PROBLEM DESCRIPTION:
In the material below, the lines from the one containing "Al 2.186 3.785 28.565" through the one containing "Sb 4.371 5.046 9.796" are to be given again exactly, ends included, and no others.
── DATA IN THIS EXERCISE
Sb 6.556 -1.264 24.101
Sb 10.929 -1.26 24.101
Sb 0 2.543 24.129
Sb 4.369 2.522 24.096
Sb 8.739 2.525 24.101
Sb 2.183 6.309 24.101
Sb 6.556 6.306 24.101
Sb 10.91 6.298 24.129
Sb 0 10.096 24.096
Sb 4.373 10.094 24.101
Al 10.928 -6.309 24.995
Al 4.381 -2.529 25.012
Al 8.744 -2.525 24.987
Al 2.185 1.261 24.994
Al 6.554 1.261 24.988
Al 10.927 1.264 24.987
Al 4.369 5.045 24.987
Al 8.732 5.041 25.012
Al 0 5.058 25.012
Al 2.186 8.834 24.988
Al 6.559 8.831 24.987
Al 0.001 12.618 24.994
Sb 10.925 -6.308 27.674
Sb 4.378 -2.528 27.687
Sb 8.743 -2.525 27.668
Sb 2.187 1.262 27.674
Sb 6.554 1.261 27.668
Sb 10.927 1.263 27.668
Sb 4.369 5.045 27.668
Sb 8.734 5.042 27.687
Sb 0 5.055 27.687
Sb 2.185 8.833 27.668
Sb 6.558 8.831 27.668
Sb 0 12.615 27.674
Al 6.563 -3.789 28.569
Al 10.927 -3.785 28.565
Al 0 0 28.562
Al 4.371 0 28.565
Al 8.742 0 28.557
Al 2.186 3.785 28.565
Al 6.549 3.781 28.569
Al 10.927 3.785 28.565
Al 0 7.578 28.569
Al 4.371 7.57 28.557
Al 8.741 7.57 28.565
Al 2.186 11.355 28.565

A periodic cell with the fault and a point defect at one site (95 Al, 1 Cd and 96 Sb atoms, charge -1), relaxed in r2SCAN:
192
Lattice="13.1117 -7.5701 0 0 15.1401 0 0 0 28.5801" pbc="T T T"
Al 0.012 0.006 0.007
Al 4.36 0.006 0.007
Al 2.186 3.772 0.007
Sb 6.559 -3.784 2.656
Sb 10.929 -3.787 2.651
Sb 4.388 -0.01 2.684
Sb 8.742 -0.003 2.656
Sb 2.186 3.803 2.684
Sb 6.555 3.783 2.651
Sb 10.925 3.786 2.656
Sb 0.003 7.571 2.656
Sb 4.37 7.571 2.656
Sb 8.742 7.567 2.656
Sb 13.096 7.56 2.684
Sb 2.186 11.357 2.651
Al 8.744 -5.048 3.542
Al 2.186 -1.261 3.55
Al 10.929 -1.263 3.542
Al 0.002 2.522 3.55
Al 4.37 2.522 3.55
Al 8.74 2.522 3.542
Al 6.555 6.307 3.542
Al 0.001 10.095 3.542
Al 4.372 10.095 3.542
Al 6.567 -1.268 3.566
Al 2.187 6.319 3.566
Al 10.918 6.302 3.566
Sb 8.743 -5.047 6.223
Sb 6.563 -1.266 6.241
Sb 10.928 -1.263 6.223
Sb -0.001 2.524 6.229
Sb 4.372 2.524 6.229
Sb 8.74 2.523 6.223
Sb 2.186 6.316 6.241
Sb 6.555 6.307 6.223
Sb 10.92 6.304 6.241
Sb 0.001 10.095 6.223
Sb 4.371 10.094 6.223
Sb 2.186 13.877 6.229
Al 10.926 -6.308 7.12
Al 4.371 -2.524 7.12
Al 8.748 -2.527 7.124
Al 2.186 1.261 7.117
Al 6.557 1.262 7.12
Al 10.927 1.262 7.112
Al 0 5.047 7.12
Al 4.372 5.047 7.12
Al 8.735 5.043 7.124
Al 2.186 8.839 7.124
Al 6.557 8.832 7.112
Al 0 12.616 7.12
Sb 10.926 -6.308 9.795
Sb 4.37 -2.524 9.796
Sb 8.744 -2.525 9.799
Sb 2.185 1.262 9.794
Sb 6.556 1.263 9.796
Sb 10.926 1.262 9.789
Sb -0.001 5.046 9.796
Sb 4.371 5.046 9.796
Sb 8.738 5.045 9.799
Sb 2.185 8.835 9.799
Sb 6.556 8.832 9.789
Sb 0.001 12.617 9.796
Al 6.556 -3.786 10.692
Al 10.928 -3.786 10.699
Al 0 0 10.694
Al 4.37 0 10.694
Al 8.742 0.001 10.691
Al 2.185 3.785 10.694
Al 6.554 3.784 10.699
Al 10.927 3.784 10.691
Al -0.001 7.571 10.692
Al 4.372 7.571 10.691
Al 8.74 7.571 10.691
Al 2.185 11.357 10.699
Sb 10.925 -3.785 13.383
Sb 0 0.001 13.38
Sb 4.369 0.001 13.379
Sb 8.741 0.003 13.376
Sb 13.108 -0.001 13.376
Sb 2.185 3.784 13.38
Sb 6.555 3.786 13.384
Sb 10.928 3.784 13.376
Sb 4.372 7.569 13.376
Sb 8.74 7.573 13.376
Sb 2.185 11.355 13.383
Sb 6.553 11.354 13.376
Al 10.926 -6.309 14.284
Al 4.37 -2.522 14.284
Al 8.736 -2.521 14.276
Al 2.184 1.262 14.288
Al 6.555 1.261 14.284
Al 10.926 1.262 14.285
Al 0 5.047 14.284
Al 4.368 5.047 14.284
Al 8.745 5.05 14.276
Al 13.11 5.048 14.284
Al 2.185 8.827 14.276
Al 6.555 8.832 14.285
Sb 10.929 -6.307 16.966
Sb 4.368 -2.521 16.966
Sb 8.73 -2.516 16.957
Sb 2.185 1.262 16.972
Sb 6.553 1.263 16.966
Sb 10.926 1.262 16.969
Sb 0 5.044 16.966
Sb 4.37 5.044 16.966
Sb 8.752 5.054 16.957
Sb 2.185 8.819 16.957
Sb 6.556 8.832 16.969
Sb 0.002 12.619 16.966
Al 10.914 -3.777 17.848
Al 6.569 3.793 17.848
Al 2.186 11.341 17.848
Al 6.552 -3.783 17.866
Al 0.001 0.001 17.877
Al 4.37 0.001 17.877
Al 8.738 0.004 17.866
Al 2.185 3.785 17.877
Al 10.931 3.787 17.866
Al -0.001 7.566 17.866
Al 4.372 7.566 17.866
Al 8.745 7.574 17.866
Sb 6.549 -3.782 20.538
Sb 10.91 -3.775 20.51
Sb 0.009 0.005 20.546
Sb 4.362 0.005 20.545
Sb 8.735 0.004 20.538
Sb 2.186 3.775 20.546
Sb 6.573 3.795 20.51
Sb 10.934 3.788 20.538
Sb 0 7.563 20.538
Sb 4.372 7.563 20.538
Sb 8.748 7.574 20.538
Sb 2.186 11.336 20.51
Al 8.737 -5.04 21.428
Al 13.084 -5.03 21.432
Al 6.547 -1.256 21.435
Al 10.919 -1.261 21.429
Al 4.399 2.539 21.431
Al 8.746 2.53 21.429
Al 2.186 6.298 21.435
Al 6.564 6.309 21.429
Al 10.936 6.314 21.435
────
RESPONSE AREA:
Al 2.186 3.785 28.565
Al 6.549 3.781 28.569
Al 10.927 3.785 28.565
Al 0 7.578 28.569
Al 4.371 7.57 28.557
Al 8.741 7.57 28.565
Al 2.186 11.355 28.565

A periodic cell with the fault and a point defect at one site (95 Al, 1 Cd and 96 Sb atoms, charge -1), relaxed in r2SCAN:
192
Lattice="13.1117 -7.5701 0 0 15.1401 0 0 0 28.5801" pbc="T T T"
Al 0.012 0.006 0.007
Al 4.36 0.006 0.007
Al 2.186 3.772 0.007
Sb 6.559 -3.784 2.656
Sb 10.929 -3.787 2.651
Sb 4.388 -0.01 2.684
Sb 8.742 -0.003 2.656
Sb 2.186 3.803 2.684
Sb 6.555 3.783 2.651
Sb 10.925 3.786 2.656
Sb 0.003 7.571 2.656
Sb 4.37 7.571 2.656
Sb 8.742 7.567 2.656
Sb 13.096 7.56 2.684
Sb 2.186 11.357 2.651
Al 8.744 -5.048 3.542
Al 2.186 -1.261 3.55
Al 10.929 -1.263 3.542
Al 0.002 2.522 3.55
Al 4.37 2.522 3.55
Al 8.74 2.522 3.542
Al 6.555 6.307 3.542
Al 0.001 10.095 3.542
Al 4.372 10.095 3.542
Al 6.567 -1.268 3.566
Al 2.187 6.319 3.566
Al 10.918 6.302 3.566
Sb 8.743 -5.047 6.223
Sb 6.563 -1.266 6.241
Sb 10.928 -1.263 6.223
Sb -0.001 2.524 6.229
Sb 4.372 2.524 6.229
Sb 8.74 2.523 6.223
Sb 2.186 6.316 6.241
Sb 6.555 6.307 6.223
Sb 10.92 6.304 6.241
Sb 0.001 10.095 6.223
Sb 4.371 10.094 6.223
Sb 2.186 13.877 6.229
Al 10.926 -6.308 7.12
Al 4.371 -2.524 7.12
Al 8.748 -2.527 7.124
Al 2.186 1.261 7.117
Al 6.557 1.262 7.12
Al 10.927 1.262 7.112
Al 0 5.047 7.12
Al 4.372 5.047 7.12
Al 8.735 5.043 7.124
Al 2.186 8.839 7.124
Al 6.557 8.832 7.112
Al 0 12.616 7.12
Sb 10.926 -6.308 9.795
Sb 4.37 -2.524 9.796
Sb 8.744 -2.525 9.799
Sb 2.185 1.262 9.794
Sb 6.556 1.263 9.796
Sb 10.926 1.262 9.789
Sb -0.001 5.046 9.796
Sb 4.371 5.046 9.796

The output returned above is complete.